- **Task item**:
Where in the listing does the string "cell" appear? Copy every line that holds it.
[Provided entries — start]
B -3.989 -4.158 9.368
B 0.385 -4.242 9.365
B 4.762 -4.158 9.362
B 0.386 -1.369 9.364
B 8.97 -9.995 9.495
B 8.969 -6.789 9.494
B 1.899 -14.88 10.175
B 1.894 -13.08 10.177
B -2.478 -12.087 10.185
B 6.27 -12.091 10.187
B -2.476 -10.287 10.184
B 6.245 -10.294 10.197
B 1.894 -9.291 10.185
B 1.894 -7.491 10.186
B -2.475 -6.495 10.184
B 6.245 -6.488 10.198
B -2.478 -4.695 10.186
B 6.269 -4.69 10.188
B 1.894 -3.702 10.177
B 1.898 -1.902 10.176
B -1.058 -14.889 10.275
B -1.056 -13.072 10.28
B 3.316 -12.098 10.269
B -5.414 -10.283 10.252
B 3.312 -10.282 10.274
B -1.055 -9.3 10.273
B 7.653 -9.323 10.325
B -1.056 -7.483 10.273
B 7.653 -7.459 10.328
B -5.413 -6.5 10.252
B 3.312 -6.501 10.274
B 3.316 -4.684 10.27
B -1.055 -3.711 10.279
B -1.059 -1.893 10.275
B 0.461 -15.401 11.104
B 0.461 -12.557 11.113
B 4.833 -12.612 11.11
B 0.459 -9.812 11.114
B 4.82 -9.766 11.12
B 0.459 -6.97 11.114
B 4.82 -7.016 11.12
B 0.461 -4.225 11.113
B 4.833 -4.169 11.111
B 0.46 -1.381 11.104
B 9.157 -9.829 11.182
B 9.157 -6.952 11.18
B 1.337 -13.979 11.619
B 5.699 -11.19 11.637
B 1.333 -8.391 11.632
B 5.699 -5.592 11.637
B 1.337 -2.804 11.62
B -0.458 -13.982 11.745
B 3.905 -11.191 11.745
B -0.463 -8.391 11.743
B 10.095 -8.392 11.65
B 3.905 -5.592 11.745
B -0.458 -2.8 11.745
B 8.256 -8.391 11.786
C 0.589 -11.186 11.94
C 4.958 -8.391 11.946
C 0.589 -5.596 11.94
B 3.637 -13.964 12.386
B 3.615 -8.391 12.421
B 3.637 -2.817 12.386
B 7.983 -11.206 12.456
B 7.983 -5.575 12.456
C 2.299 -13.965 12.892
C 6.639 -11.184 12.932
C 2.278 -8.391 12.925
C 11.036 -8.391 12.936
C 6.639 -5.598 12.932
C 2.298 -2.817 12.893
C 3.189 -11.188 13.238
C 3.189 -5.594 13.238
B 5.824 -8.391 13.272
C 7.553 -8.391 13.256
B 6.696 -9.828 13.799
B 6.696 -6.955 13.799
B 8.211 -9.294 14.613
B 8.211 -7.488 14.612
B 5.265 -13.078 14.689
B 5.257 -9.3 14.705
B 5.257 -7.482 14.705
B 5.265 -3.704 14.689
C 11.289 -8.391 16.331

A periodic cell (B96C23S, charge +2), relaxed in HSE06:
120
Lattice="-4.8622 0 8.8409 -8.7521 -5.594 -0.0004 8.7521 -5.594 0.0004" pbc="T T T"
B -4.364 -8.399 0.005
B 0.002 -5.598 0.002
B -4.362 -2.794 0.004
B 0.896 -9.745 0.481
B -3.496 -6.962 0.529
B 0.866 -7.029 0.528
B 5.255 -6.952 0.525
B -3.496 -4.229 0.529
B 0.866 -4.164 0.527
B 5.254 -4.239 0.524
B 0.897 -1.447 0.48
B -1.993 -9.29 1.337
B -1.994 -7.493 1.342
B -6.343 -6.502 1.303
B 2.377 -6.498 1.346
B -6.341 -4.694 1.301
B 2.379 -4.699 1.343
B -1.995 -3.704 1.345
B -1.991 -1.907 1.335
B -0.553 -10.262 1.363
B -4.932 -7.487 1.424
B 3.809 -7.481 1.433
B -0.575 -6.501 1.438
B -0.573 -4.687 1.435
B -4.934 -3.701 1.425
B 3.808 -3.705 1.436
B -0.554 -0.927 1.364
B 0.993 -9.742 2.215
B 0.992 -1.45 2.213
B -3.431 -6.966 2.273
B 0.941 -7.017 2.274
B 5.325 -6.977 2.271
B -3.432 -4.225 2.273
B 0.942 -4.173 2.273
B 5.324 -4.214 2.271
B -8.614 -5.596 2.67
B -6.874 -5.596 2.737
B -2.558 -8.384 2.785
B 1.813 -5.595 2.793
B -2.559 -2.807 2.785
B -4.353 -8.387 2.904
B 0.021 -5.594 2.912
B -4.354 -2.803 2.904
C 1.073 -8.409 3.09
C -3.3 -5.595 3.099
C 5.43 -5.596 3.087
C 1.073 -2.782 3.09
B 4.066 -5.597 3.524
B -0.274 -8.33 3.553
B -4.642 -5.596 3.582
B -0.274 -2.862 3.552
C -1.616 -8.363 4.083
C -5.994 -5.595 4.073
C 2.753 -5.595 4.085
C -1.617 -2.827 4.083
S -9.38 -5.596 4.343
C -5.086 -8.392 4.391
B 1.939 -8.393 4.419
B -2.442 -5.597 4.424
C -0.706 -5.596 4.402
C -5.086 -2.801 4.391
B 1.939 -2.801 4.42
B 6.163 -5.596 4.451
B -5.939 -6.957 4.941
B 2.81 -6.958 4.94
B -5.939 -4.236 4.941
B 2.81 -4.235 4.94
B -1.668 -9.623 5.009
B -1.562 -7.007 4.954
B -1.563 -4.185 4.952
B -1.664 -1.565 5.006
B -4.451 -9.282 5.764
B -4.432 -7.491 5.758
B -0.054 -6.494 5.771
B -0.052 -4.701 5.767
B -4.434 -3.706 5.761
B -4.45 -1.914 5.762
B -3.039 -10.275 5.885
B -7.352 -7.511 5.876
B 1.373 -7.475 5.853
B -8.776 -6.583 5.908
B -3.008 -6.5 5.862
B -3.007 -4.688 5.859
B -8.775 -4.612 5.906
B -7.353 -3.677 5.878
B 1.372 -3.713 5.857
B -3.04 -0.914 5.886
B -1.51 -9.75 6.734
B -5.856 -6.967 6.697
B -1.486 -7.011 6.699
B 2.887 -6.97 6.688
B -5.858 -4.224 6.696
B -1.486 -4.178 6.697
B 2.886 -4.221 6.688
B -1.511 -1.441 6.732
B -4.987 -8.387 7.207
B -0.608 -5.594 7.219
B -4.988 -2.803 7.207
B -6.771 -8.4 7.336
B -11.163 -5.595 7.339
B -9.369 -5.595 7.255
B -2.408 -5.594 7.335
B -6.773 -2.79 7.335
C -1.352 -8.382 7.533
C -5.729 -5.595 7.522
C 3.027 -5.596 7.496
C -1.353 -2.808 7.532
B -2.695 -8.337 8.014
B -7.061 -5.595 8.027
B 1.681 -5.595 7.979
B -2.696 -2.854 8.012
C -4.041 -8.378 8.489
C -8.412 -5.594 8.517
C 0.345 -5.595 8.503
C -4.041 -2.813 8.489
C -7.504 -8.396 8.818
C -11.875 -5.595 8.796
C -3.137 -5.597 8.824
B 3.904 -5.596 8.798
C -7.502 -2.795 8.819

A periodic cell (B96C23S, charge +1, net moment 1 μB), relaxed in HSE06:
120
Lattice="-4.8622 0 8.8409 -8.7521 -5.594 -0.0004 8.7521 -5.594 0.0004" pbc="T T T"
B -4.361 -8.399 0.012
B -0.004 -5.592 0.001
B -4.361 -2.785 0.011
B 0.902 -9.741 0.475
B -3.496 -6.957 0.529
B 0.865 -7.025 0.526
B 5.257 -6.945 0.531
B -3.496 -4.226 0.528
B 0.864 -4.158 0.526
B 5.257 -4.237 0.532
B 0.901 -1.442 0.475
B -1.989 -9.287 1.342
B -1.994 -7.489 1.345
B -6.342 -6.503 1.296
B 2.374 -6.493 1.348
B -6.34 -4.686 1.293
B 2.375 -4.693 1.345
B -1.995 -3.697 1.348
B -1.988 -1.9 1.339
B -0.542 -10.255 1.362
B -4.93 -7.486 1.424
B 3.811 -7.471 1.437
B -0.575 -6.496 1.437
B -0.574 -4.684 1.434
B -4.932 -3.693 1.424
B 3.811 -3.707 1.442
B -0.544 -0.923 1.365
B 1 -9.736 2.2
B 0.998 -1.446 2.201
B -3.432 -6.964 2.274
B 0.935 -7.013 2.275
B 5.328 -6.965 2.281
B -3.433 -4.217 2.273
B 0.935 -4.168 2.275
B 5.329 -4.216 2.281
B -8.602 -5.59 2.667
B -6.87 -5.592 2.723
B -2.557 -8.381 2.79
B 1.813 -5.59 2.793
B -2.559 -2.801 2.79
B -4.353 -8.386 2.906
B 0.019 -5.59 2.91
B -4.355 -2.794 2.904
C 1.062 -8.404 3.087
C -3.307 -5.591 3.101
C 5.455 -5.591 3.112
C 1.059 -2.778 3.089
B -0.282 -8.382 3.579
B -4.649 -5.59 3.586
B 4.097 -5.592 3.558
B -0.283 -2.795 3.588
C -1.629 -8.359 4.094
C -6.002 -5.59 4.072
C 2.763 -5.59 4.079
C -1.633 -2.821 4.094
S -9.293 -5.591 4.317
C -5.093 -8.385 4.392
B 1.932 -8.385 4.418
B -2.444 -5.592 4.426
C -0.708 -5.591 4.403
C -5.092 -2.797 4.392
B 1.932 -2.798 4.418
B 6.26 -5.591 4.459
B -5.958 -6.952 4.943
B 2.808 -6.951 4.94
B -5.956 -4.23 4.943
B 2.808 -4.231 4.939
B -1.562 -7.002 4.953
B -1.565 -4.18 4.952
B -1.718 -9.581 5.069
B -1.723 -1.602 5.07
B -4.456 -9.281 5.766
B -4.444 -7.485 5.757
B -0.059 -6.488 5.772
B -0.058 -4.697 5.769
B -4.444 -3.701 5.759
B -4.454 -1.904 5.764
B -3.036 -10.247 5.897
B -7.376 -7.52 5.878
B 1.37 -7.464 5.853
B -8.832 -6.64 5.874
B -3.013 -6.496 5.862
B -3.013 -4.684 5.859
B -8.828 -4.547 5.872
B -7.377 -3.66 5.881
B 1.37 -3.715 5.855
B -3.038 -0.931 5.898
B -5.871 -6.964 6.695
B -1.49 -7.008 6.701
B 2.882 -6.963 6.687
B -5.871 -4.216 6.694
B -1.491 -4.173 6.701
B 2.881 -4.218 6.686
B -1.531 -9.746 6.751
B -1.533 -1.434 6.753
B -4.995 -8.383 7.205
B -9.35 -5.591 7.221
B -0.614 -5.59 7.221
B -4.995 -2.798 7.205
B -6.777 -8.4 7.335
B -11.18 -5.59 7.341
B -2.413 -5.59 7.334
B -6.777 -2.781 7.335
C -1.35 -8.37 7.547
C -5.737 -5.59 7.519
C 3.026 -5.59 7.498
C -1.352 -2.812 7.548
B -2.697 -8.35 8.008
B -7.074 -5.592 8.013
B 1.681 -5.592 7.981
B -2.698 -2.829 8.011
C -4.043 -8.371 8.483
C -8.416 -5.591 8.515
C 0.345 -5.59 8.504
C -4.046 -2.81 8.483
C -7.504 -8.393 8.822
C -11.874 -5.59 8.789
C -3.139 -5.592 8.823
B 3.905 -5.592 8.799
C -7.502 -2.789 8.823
[Provided entries — finish]
- **Solution to the exercise**:
A periodic cell (B96C23S, charge +2), relaxed in HSE06:
A periodic cell (B96C23S, charge +1, net moment 1 μB), relaxed in HSE06:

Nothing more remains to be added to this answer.